Activity
Once the line containing "r2SCAN meta-GGA predicts that cobaltite" is found in the entries below, restate it and each following line word for word, stopping after the line containing "r2SCAN+U and HSE06 gives Al2".

Stored data: Begin

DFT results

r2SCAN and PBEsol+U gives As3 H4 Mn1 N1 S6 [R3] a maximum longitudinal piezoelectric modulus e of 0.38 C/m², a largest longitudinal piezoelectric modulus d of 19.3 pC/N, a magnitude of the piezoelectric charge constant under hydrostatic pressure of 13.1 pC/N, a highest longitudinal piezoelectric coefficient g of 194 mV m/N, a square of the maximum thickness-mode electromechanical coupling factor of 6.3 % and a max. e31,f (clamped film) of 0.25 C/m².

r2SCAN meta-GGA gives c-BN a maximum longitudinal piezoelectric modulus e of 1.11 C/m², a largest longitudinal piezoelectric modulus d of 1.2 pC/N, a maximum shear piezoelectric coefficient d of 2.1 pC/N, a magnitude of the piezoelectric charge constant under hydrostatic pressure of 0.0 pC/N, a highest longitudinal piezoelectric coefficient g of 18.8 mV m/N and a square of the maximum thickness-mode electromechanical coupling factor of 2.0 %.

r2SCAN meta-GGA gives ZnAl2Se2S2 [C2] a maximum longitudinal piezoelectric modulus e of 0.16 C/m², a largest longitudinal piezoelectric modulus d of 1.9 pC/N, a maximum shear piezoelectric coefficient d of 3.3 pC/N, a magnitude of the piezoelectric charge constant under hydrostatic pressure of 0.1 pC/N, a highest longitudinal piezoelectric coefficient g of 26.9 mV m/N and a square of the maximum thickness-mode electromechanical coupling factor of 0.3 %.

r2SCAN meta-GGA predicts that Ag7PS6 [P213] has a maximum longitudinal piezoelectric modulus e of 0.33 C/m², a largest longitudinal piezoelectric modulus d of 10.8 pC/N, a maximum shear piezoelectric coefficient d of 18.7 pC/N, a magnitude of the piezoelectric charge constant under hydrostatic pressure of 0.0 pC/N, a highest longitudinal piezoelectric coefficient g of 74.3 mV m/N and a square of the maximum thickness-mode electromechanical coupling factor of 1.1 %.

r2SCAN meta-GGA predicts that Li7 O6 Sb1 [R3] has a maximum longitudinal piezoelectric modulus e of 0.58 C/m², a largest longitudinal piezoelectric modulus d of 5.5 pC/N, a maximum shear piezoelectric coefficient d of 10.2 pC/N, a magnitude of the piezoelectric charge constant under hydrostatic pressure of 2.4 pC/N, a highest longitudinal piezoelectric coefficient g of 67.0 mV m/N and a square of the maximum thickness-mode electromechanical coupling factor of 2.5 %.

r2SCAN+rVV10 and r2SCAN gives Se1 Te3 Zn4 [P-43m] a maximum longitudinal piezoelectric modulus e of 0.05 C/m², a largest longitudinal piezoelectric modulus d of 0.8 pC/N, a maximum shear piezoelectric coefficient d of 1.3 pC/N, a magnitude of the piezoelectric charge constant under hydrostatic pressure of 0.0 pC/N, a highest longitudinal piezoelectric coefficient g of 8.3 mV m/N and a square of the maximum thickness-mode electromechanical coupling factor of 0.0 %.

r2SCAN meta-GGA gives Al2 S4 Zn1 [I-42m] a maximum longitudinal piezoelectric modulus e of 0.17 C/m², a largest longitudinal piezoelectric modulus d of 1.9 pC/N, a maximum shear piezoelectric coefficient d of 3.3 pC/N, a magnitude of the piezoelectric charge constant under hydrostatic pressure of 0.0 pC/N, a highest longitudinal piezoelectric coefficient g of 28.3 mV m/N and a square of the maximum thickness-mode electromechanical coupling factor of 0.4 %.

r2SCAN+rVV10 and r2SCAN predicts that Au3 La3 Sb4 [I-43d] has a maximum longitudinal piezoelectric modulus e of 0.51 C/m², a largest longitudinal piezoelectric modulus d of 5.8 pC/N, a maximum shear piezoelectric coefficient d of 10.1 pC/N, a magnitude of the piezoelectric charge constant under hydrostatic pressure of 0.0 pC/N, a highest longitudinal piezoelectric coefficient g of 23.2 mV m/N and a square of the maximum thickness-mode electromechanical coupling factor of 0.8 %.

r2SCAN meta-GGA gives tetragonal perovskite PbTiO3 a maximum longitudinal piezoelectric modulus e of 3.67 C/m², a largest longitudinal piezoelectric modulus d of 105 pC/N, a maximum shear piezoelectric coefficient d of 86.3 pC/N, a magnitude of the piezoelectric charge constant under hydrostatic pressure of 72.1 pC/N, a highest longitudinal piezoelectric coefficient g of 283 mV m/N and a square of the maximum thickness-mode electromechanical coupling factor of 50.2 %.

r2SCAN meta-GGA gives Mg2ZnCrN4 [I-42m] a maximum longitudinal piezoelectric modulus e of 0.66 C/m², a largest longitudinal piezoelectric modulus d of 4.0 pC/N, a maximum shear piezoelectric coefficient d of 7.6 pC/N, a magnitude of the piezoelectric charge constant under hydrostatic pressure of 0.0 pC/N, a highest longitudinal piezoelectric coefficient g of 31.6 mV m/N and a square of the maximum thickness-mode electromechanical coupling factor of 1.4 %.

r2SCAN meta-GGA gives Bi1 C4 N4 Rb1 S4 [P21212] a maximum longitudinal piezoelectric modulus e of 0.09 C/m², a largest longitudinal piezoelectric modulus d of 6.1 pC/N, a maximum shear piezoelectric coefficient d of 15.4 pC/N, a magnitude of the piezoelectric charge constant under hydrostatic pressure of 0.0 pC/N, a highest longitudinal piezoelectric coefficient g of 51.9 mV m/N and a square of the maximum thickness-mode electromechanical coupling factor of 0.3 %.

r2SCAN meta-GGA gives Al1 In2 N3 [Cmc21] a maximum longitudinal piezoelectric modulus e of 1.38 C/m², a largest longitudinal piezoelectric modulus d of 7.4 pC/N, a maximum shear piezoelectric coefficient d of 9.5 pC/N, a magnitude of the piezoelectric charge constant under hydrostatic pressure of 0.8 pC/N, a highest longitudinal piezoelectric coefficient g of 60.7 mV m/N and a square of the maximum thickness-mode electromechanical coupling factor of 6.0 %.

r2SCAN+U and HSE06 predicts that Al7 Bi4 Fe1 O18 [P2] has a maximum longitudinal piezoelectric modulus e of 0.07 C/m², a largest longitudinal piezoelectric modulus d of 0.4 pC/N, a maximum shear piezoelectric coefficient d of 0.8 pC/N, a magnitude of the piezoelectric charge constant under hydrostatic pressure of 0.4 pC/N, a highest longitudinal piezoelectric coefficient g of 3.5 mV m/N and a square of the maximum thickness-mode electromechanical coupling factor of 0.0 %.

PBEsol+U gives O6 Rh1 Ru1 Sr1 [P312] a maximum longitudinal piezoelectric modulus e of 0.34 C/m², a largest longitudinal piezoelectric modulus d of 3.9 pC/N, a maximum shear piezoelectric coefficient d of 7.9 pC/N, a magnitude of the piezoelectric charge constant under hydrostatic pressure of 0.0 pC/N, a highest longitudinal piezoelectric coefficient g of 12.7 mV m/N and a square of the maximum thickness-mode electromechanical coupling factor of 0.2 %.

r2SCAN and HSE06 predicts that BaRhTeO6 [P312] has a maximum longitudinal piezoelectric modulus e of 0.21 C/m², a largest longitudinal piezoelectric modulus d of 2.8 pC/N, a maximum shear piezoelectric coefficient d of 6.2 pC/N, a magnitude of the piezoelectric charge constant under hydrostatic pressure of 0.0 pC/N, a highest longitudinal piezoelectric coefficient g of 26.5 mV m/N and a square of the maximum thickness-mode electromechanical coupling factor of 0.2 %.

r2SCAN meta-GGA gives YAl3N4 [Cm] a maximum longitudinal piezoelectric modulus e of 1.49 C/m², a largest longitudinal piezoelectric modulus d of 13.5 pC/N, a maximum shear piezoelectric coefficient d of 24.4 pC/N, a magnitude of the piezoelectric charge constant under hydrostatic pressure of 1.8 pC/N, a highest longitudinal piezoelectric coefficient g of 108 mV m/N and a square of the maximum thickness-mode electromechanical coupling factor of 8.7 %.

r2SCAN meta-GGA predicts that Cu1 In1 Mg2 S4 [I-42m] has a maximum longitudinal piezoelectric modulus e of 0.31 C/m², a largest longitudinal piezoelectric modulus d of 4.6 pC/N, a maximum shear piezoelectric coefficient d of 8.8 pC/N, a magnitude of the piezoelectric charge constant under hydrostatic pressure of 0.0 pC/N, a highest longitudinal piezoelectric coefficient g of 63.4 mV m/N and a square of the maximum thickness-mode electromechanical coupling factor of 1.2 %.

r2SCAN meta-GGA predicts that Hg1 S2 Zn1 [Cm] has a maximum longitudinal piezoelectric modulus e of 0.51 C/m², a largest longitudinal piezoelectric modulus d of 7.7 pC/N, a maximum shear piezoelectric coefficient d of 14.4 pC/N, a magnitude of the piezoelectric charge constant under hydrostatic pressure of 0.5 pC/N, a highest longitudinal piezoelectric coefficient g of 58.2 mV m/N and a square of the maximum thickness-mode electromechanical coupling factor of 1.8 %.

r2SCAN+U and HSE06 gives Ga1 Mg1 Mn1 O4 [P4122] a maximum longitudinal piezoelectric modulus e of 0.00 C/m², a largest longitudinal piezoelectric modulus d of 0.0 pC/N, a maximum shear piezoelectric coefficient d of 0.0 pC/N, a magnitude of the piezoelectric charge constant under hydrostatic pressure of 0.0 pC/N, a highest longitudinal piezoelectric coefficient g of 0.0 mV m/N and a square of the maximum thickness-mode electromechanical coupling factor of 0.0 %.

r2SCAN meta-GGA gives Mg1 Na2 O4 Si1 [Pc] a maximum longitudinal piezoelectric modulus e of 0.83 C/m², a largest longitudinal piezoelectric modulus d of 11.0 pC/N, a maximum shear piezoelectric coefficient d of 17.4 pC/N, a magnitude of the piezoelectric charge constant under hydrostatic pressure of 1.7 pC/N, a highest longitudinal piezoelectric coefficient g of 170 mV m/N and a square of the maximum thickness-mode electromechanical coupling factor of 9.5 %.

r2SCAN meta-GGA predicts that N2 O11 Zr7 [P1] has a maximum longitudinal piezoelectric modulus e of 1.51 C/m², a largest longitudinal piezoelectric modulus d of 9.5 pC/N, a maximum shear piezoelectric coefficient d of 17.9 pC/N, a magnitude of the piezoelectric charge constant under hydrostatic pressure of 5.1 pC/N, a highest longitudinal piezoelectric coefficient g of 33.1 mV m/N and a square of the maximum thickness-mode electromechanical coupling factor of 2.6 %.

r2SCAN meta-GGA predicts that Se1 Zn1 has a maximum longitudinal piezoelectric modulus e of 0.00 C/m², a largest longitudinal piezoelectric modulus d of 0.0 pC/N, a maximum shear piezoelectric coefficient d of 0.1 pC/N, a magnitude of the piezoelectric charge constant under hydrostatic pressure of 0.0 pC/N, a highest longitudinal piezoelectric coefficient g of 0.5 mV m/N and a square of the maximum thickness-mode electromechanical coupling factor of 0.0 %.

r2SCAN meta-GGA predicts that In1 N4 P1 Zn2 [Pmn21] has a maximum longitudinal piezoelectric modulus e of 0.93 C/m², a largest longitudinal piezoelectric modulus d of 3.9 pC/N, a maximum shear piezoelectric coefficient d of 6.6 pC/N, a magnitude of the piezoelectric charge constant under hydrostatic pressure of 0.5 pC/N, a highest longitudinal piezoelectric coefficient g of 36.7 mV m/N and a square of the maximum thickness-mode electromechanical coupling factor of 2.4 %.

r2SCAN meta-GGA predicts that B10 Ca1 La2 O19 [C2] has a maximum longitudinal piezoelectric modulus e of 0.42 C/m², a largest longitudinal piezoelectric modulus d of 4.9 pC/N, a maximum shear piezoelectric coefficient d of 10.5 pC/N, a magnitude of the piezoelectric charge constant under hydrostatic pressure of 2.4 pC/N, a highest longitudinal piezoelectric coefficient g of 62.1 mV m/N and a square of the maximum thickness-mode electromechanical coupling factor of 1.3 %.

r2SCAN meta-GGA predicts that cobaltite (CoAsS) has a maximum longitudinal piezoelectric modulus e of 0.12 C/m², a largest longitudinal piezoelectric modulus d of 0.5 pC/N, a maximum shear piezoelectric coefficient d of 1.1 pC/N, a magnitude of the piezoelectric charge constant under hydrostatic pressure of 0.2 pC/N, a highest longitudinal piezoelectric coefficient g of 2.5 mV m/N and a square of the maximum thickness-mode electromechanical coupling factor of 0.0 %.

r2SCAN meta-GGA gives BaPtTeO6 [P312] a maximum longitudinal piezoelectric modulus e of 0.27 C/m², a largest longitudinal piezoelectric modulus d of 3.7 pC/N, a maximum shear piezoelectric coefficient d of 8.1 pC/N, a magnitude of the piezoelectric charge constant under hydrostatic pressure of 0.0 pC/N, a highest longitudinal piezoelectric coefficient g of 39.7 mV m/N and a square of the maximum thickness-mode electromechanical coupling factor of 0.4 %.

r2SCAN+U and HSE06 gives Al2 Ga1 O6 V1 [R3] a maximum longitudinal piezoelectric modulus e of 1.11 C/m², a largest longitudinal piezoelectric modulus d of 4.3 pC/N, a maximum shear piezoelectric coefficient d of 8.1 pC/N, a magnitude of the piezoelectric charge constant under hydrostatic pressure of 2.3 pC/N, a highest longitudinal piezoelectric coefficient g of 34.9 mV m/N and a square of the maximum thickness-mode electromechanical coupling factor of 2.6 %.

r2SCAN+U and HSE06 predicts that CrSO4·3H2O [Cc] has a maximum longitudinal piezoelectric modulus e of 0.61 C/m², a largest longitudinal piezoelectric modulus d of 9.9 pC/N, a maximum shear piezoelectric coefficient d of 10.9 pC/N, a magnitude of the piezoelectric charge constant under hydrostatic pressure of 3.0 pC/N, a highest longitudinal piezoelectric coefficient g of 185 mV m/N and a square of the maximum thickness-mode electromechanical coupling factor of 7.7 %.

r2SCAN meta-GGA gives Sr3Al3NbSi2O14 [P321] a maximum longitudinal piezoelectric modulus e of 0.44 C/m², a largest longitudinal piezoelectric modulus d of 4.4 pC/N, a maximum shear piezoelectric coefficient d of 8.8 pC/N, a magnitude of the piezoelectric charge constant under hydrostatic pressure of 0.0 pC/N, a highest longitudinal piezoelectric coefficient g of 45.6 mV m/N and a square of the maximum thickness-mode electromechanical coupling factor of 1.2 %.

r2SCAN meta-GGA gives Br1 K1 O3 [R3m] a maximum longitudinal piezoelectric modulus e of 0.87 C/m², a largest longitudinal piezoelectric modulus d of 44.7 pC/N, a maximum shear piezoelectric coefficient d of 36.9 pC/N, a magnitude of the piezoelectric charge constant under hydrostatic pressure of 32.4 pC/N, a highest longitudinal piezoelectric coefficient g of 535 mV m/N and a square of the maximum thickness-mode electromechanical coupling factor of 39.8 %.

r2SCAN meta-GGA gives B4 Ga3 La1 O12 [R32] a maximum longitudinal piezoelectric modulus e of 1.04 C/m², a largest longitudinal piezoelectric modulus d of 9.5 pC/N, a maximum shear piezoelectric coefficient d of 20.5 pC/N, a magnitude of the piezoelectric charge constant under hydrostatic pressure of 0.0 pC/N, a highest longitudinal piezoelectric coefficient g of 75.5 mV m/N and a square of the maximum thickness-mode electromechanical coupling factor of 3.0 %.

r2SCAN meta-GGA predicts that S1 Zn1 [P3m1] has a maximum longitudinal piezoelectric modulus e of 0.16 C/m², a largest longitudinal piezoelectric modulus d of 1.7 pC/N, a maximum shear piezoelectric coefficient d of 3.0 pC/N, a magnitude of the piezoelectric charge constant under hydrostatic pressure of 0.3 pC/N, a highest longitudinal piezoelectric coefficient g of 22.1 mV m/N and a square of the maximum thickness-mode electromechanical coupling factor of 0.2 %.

Stored data: End

Result below
r2SCAN meta-GGA predicts that cobaltite (CoAsS) has a maximum longitudinal piezoelectric modulus e of 0.12 C/m², a largest longitudinal piezoelectric modulus d of 0.5 pC/N, a maximum shear piezoelectric coefficient d of 1.1 pC/N, a magnitude of the piezoelectric charge constant under hydrostatic pressure of 0.2 pC/N, a highest longitudinal piezoelectric coefficient g of 2.5 mV m/N and a square of the maximum thickness-mode electromechanical coupling factor of 0.0 %.

r2SCAN meta-GGA gives BaPtTeO6 [P312] a maximum longitudinal piezoelectric modulus e of 0.27 C/m², a largest longitudinal piezoelectric modulus d of 3.7 pC/N, a maximum shear piezoelectric coefficient d of 8.1 pC/N, a magnitude of the piezoelectric charge constant under hydrostatic pressure of 0.0 pC/N, a highest longitudinal piezoelectric coefficient g of 39.7 mV m/N and a square of the maximum thickness-mode electromechanical coupling factor of 0.4 %.

r2SCAN+U and HSE06 gives Al2 Ga1 O6 V1 [R3] a maximum longitudinal piezoelectric modulus e of 1.11 C/m², a largest longitudinal piezoelectric modulus d of 4.3 pC/N, a maximum shear piezoelectric coefficient d of 8.1 pC/N, a magnitude of the piezoelectric charge constant under hydrostatic pressure of 2.3 pC/N, a highest longitudinal piezoelectric coefficient g of 34.9 mV m/N and a square of the maximum thickness-mode electromechanical coupling factor of 2.6 %.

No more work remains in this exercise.